▶ THE TASK
Write out, word for word, every line in the data below from the one containing "Al 1.268 3.285 8.171" to the one containing "They can include", both of them included.

▶ LISTED RECORDS
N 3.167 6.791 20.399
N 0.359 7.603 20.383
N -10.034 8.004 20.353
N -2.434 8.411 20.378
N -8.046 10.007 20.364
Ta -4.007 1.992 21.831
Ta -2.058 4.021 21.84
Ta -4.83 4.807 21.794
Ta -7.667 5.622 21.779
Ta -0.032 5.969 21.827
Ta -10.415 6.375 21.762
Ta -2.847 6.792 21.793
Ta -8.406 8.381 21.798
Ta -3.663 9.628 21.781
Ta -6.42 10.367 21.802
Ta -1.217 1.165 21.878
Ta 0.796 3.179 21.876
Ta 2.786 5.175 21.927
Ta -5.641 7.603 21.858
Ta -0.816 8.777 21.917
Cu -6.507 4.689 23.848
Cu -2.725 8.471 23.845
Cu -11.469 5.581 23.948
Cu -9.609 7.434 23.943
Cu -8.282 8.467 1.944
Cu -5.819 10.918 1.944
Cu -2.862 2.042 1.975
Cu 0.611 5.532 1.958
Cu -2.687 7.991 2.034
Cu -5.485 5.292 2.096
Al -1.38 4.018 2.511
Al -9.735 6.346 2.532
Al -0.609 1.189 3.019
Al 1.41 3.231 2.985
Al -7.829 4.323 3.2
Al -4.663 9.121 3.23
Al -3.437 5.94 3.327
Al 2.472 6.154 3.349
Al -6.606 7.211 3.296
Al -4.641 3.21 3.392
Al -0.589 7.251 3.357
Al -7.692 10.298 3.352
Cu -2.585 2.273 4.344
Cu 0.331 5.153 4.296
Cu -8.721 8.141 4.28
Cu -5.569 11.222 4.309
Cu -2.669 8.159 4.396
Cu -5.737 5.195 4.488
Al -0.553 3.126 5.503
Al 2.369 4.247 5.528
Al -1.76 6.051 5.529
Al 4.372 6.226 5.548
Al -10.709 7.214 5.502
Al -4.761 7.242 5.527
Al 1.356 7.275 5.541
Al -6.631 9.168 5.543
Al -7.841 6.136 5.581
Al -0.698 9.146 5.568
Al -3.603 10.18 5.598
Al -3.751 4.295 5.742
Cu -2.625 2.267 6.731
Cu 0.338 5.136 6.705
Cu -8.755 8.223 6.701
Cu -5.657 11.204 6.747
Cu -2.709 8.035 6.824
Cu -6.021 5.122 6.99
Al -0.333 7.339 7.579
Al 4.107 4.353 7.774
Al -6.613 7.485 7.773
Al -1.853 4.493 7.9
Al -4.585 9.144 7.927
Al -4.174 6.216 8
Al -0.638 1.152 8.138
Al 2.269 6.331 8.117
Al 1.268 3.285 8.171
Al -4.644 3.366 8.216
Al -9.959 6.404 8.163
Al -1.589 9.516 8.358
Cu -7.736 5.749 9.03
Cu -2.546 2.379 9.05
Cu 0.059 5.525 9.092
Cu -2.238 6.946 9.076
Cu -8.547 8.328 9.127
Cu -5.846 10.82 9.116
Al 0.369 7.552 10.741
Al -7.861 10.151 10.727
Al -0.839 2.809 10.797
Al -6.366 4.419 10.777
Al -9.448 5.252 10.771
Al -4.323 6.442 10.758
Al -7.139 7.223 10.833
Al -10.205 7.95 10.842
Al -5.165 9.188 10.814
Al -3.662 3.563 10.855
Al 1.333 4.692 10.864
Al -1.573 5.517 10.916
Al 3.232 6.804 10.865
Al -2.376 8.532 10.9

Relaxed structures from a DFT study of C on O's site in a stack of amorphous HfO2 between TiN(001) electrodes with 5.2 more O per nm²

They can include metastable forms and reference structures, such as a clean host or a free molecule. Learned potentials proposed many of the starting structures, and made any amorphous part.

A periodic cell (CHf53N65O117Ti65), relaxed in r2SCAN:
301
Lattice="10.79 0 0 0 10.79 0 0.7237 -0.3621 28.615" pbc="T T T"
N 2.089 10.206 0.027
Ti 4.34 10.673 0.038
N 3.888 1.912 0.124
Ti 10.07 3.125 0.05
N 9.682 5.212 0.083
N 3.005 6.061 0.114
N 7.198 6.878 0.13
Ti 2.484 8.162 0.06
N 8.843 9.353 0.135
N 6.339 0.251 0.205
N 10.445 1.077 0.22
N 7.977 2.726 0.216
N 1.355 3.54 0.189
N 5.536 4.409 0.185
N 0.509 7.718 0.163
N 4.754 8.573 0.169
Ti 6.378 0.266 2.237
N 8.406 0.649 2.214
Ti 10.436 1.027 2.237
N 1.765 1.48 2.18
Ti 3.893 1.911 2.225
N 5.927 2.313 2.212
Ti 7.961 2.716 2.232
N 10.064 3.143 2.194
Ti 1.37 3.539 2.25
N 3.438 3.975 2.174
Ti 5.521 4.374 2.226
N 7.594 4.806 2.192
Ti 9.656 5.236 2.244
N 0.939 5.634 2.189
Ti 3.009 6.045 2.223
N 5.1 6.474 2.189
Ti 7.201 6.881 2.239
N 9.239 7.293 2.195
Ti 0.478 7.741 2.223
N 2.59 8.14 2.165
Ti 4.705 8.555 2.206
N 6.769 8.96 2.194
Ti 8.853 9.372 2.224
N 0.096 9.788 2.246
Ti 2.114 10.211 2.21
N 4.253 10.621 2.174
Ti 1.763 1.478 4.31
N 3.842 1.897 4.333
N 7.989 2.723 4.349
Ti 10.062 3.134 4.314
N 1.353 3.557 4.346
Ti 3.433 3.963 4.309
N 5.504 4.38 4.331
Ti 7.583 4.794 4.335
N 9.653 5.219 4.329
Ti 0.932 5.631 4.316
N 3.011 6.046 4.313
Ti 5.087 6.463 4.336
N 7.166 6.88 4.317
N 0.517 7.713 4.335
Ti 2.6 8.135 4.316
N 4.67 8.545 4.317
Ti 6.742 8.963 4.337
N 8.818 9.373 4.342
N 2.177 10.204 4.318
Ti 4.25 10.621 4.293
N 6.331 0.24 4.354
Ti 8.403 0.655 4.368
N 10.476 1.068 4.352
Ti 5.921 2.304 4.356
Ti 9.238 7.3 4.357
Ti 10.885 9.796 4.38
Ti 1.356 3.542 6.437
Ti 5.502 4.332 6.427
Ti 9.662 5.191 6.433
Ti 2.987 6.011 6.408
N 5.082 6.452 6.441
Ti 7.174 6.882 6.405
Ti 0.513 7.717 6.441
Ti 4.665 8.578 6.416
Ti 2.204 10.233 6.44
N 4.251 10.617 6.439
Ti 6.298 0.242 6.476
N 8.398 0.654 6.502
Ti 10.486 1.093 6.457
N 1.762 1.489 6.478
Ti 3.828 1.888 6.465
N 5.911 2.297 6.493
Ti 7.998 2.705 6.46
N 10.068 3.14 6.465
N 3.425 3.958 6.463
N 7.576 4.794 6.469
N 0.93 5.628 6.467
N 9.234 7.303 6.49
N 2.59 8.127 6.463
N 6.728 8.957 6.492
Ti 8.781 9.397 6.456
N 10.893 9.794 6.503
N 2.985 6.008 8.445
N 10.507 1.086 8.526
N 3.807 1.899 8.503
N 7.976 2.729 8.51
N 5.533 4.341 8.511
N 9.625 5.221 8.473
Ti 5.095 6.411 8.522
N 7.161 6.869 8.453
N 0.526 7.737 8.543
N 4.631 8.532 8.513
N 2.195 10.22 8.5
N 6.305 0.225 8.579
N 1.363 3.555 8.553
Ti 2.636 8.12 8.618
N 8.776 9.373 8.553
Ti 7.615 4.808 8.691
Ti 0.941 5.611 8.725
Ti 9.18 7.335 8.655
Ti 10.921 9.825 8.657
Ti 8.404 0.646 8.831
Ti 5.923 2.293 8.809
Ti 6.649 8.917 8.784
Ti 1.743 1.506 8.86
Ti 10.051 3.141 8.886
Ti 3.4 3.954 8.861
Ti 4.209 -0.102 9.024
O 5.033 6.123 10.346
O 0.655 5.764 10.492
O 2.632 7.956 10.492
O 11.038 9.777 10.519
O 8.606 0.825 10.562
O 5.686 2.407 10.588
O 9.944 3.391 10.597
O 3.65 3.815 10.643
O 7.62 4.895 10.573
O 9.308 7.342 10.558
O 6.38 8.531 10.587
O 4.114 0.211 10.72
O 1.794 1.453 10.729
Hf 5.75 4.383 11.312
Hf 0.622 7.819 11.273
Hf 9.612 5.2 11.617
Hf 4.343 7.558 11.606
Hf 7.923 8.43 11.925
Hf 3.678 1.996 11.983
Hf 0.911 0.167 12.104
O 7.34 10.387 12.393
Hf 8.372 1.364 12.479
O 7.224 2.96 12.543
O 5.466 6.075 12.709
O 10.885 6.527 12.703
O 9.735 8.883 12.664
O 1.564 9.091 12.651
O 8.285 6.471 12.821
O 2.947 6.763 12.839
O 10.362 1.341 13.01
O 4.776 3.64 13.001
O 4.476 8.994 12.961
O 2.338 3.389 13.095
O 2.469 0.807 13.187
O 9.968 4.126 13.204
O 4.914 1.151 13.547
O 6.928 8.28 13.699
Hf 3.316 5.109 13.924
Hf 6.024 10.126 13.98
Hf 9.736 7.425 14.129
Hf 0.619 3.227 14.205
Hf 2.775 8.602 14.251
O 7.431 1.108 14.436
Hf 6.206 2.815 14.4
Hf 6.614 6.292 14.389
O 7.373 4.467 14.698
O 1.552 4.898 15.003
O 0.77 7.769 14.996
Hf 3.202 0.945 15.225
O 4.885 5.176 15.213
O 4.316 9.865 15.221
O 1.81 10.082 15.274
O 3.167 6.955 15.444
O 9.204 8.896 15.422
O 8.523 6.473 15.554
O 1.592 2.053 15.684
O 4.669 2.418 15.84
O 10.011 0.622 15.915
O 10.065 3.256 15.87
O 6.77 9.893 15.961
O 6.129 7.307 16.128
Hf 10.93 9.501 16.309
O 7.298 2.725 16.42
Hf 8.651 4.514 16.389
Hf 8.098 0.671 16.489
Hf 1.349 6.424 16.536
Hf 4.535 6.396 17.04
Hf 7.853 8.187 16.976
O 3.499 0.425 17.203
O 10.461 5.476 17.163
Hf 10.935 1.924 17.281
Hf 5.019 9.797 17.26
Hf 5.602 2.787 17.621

▶ RESPONSE BOX
Al 1.268 3.285 8.171
Al -4.644 3.366 8.216
Al -9.959 6.404 8.163
Al -1.589 9.516 8.358
Cu -7.736 5.749 9.03
Cu -2.546 2.379 9.05
Cu 0.059 5.525 9.092
Cu -2.238 6.946 9.076
Cu -8.547 8.328 9.127
Cu -5.846 10.82 9.116
Al 0.369 7.552 10.741
Al -7.861 10.151 10.727
Al -0.839 2.809 10.797
Al -6.366 4.419 10.777
Al -9.448 5.252 10.771
Al -4.323 6.442 10.758
Al -7.139 7.223 10.833
Al -10.205 7.95 10.842
Al -5.165 9.188 10.814
Al -3.662 3.563 10.855
Al 1.333 4.692 10.864
Al -1.573 5.517 10.916
Al 3.232 6.804 10.865
Al -2.376 8.532 10.9

Relaxed structures from a DFT study of C on O's site in a stack of amorphous HfO2 between TiN(001) electrodes with 5.2 more O per nm²

They can include metastable forms and reference structures, such as a clean host or a free molecule. Learned potentials proposed many of the starting structures, and made any amorphous part.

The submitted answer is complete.